What is required - Your task is to copy every line of the entries that contains "electron".

Data for the task -

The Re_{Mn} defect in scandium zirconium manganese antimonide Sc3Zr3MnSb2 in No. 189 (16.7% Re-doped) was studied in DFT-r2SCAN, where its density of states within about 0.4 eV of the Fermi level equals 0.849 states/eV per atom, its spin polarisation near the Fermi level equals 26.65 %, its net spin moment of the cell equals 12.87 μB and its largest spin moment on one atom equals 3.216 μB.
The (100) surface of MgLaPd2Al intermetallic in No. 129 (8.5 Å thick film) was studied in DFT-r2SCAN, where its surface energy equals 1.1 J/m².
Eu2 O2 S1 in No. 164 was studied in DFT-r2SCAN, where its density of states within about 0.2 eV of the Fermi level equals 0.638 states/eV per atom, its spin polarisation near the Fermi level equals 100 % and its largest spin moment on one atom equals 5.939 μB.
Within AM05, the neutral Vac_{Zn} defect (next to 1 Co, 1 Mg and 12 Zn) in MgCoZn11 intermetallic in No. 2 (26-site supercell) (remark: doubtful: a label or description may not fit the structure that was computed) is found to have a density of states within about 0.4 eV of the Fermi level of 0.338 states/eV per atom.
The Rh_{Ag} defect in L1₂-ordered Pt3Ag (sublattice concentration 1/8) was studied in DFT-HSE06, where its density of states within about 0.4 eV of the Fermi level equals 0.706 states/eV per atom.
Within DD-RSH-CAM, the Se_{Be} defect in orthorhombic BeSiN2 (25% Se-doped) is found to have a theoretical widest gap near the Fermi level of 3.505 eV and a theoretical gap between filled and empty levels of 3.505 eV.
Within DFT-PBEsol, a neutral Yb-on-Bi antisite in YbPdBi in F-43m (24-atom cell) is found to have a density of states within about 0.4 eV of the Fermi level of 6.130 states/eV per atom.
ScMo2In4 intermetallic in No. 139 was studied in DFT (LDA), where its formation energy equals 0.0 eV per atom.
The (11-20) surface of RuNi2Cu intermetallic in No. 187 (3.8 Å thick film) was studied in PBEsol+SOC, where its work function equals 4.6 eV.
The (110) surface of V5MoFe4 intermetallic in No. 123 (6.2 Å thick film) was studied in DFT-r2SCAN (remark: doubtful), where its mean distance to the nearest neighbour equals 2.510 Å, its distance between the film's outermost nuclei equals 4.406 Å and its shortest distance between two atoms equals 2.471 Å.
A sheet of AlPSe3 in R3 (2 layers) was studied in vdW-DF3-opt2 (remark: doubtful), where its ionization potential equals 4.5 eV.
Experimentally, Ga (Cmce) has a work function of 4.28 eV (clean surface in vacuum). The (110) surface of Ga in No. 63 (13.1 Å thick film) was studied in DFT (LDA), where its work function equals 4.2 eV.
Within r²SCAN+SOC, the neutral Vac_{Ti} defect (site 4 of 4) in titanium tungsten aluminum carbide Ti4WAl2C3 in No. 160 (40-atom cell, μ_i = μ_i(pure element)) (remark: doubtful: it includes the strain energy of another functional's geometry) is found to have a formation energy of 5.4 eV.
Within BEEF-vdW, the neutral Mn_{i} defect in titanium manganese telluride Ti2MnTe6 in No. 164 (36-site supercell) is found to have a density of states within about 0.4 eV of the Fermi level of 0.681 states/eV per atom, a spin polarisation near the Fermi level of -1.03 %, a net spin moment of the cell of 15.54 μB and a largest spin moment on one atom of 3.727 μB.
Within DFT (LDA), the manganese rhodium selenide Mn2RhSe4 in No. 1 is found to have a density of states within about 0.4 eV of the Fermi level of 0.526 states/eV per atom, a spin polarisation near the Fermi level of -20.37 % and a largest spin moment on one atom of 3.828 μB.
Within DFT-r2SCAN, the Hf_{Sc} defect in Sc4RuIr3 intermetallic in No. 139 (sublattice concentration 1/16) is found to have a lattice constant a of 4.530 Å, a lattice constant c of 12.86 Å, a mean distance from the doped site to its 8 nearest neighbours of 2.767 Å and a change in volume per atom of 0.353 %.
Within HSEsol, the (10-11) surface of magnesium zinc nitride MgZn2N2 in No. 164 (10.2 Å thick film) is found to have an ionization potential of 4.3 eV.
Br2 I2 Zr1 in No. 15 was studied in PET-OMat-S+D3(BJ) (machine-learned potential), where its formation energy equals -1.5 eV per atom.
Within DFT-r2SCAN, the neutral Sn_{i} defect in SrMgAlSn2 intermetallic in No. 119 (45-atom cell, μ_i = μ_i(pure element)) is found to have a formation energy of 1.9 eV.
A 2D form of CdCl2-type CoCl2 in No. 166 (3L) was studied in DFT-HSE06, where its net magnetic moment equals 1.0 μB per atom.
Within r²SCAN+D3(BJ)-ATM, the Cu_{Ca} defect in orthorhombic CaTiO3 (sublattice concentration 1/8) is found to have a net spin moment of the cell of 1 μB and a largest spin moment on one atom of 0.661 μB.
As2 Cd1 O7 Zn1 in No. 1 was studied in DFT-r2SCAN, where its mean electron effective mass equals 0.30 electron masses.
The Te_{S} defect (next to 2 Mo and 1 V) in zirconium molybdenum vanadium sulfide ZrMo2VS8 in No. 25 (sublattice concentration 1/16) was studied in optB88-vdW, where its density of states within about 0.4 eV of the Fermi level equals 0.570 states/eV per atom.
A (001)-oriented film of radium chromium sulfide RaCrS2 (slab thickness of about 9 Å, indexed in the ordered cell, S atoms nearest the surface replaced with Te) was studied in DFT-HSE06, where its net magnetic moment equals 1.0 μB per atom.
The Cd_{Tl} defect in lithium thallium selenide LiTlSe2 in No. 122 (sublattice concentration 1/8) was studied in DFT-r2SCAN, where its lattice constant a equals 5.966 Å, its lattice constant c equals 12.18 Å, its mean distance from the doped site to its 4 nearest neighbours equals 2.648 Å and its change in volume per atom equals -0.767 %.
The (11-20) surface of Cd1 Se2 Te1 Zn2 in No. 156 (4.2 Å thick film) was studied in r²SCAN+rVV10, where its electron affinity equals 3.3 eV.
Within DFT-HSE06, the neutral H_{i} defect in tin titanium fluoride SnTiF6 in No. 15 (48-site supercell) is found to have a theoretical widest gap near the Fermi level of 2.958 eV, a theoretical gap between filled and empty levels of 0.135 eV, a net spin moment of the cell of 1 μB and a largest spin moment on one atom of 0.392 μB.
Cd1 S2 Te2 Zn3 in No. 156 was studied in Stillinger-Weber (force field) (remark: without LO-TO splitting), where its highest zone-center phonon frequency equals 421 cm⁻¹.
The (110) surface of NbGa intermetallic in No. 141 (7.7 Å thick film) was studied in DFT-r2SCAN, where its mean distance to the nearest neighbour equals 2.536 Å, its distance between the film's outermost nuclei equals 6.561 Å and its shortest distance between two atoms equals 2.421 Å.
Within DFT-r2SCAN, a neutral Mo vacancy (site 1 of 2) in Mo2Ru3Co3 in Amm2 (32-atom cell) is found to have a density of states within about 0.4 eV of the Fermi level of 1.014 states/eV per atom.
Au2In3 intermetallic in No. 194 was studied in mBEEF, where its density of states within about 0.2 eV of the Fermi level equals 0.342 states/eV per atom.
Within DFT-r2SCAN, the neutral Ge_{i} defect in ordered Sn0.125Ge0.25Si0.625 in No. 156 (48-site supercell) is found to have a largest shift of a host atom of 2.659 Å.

Exercise output -
As2 Cd1 O7 Zn1 in No. 1 was studied in DFT-r2SCAN, where its mean electron effective mass equals 0.30 electron masses.
The (11-20) surface of Cd1 Se2 Te1 Zn2 in No. 156 (4.2 Å thick film) was studied in r²SCAN+rVV10, where its electron affinity equals 3.3 eV.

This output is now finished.